* _Exercise directions_
Return exactly and only these lines: the first of the listing through the one containing "YCuSn (Pnma) was".

····················

DFT results

YCuSn (Pnma) was studied in DFT (r2SCAN), where its number of electrons in occupied 5p states per Sn atom equals 3.4 and its normalized first moment of the occupied Sn 5p projected density of states about E_F equals -2.70 eV.

AgBi3O2(PO4)2 (P1) was studied in DFT (r2SCAN), where its number of electrons in occupied 4d states per Ag atom equals 9.9, its normalized first moment of the occupied Ag 4d projected density of states about the VBM equals -1.64 eV, its number of electrons in occupied 6s states per Bi atom equals 1.8, its normalized first moment of the occupied Bi 6s projected density of states about the VBM equals -8.75 eV, its number of electrons in occupied 6p states per Bi atom equals 1.3 and its normalized first moment of the occupied Bi 6p projected density of states about the VBM equals -4.59 eV.

RuIr3 (Pm-3m) was studied in DFT (r2SCAN), where its number of electrons in occupied 4d states per Ru atom equals 7.2, its normalized first moment of the occupied Ru 4d projected density of states about E_F equals -3.29 eV, its number of electrons in occupied 5d states per Ir atom equals 7.8 and its normalized first moment of the occupied Ir 5d projected density of states about E_F equals -3.98 eV.

monoclinic Au2CoLa6N (P21/c) was studied in DFT (r2SCAN), where its number of electrons in occupied 5d states per La atom equals 2.1, its normalized first moment of the occupied La 5d projected density of states about E_F equals -1.73 eV, its number of electrons in occupied 4f states per La atom equals 0.2, its normalized first moment of the occupied La 4f projected density of states about E_F equals -1.65 eV, its number of electrons in occupied 3d states per Co atom equals 8.0 and its normalized first moment of the occupied Co 3d projected density of states about E_F equals -1.60 eV.

La5RhIn2 (Pbam) was studied in DFT (r2SCAN), where its number of electrons in occupied 5d states per La atom equals 2.1, its normalized first moment of the occupied La 5d projected density of states about E_F equals -1.41 eV, its number of electrons in occupied 4f states per La atom equals 0.1, its normalized first moment of the occupied La 4f projected density of states about E_F equals -1.33 eV, its number of electrons in occupied 4d states per Rh atom equals 8.3 and its normalized first moment of the occupied Rh 4d projected density of states about E_F equals -2.80 eV.

Rh3Pt3Sn2 (Pmmm) was studied in DFT (r2SCAN), where its number of electrons in occupied 5p states per Sn atom equals 2.5 and its normalized first moment of the occupied Sn 5p projected density of states about E_F equals -4.70 eV.

hexagonal Mo13UP9 (P-6m2) was studied in DFT (r2SCAN), where its number of electrons in occupied 3p states per P atom equals 3.4 and its normalized first moment of the occupied P 3p projected density of states about E_F equals -5.24 eV.

orthorhombic Ir3TaTi2 (Pmma) was studied in DFT (r2SCAN), where its number of electrons in occupied 3d states per Ti atom equals 2.8, its normalized first moment of the occupied Ti 3d projected density of states about E_F equals -2.72 eV, its number of electrons in occupied 5d states per Ta atom equals 3.9, its normalized first moment of the occupied Ta 5d projected density of states about E_F equals -3.18 eV, its number of electrons in occupied 5d states per Ir atom equals 7.9 and its normalized first moment of the occupied Ir 5d projected density of states about E_F equals -3.53 eV.

tetragonal AuCo2Ta2 (P4/mbm) was studied in DFT (r2SCAN), where its number of electrons in occupied 5d states per Ta atom equals 4.1, its normalized first moment of the occupied Ta 5d projected density of states about E_F equals -2.95 eV, its number of electrons in occupied 3d states per Co atom equals 7.8, its normalized first moment of the occupied Co 3d projected density of states about E_F equals -2.37 eV, its number of electrons in occupied 5d states per Au atom equals 9.5 and its normalized first moment of the occupied Au 5d projected density of states about E_F equals -5.43 eV.

triclinic ReSrON2 (P1) was studied in DFT (r2SCAN), where its number of electrons in occupied 5d states per Re atom equals 4.5, its normalized first moment of the occupied Re 5d projected density of states about E_F equals -5.56 eV, its number of electrons in occupied 2p states per O atom equals 5.1, its normalized first moment of the occupied O 2p projected density of states about E_F equals -4.21 eV, its number of electrons in occupied 2p states per N atom equals 4.1 and its normalized first moment of the occupied N 2p projected density of states about E_F equals -4.46 eV.

Within r2SCAN+rVV10, monoclinic C14H8Cl2N2O2 (P21/c) is found to have a number of electrons in occupied 2p states per C atom of 2.6, a normalized first moment of the occupied C 2p projected density of states about the VBM of -5.17 eV, a number of electrons in occupied 1s states per H atom of 0.7, a normalized first moment of the occupied H 1s projected density of states about the VBM of -5.94 eV, a number of electrons in occupied 2p states per O atom of 4.5 and a normalized first moment of the occupied O 2p projected density of states about the VBM of -4.48 eV.

Within DFT (r2SCAN), tetragonal AlNi7Sb2As2 (I4/mmm) is found to have a number of electrons in occupied 5p states per Sb atom of 3.3, a normalized first moment of the occupied Sb 5p projected density of states about E_F of -3.77 eV, a number of electrons in occupied 4s states per As atom of 1.7, a normalized first moment of the occupied As 4s projected density of states about E_F of -11.45 eV, a number of electrons in occupied 4p states per As atom of 3.7 and a normalized first moment of the occupied As 4p projected density of states about E_F of -3.75 eV.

····················

* _Expected answer_
DFT results

YCuSn (Pnma) was studied in DFT (r2SCAN), where its number of electrons in occupied 5p states per Sn atom equals 3.4 and its normalized first moment of the occupied Sn 5p projected density of states about E_F equals -2.70 eV.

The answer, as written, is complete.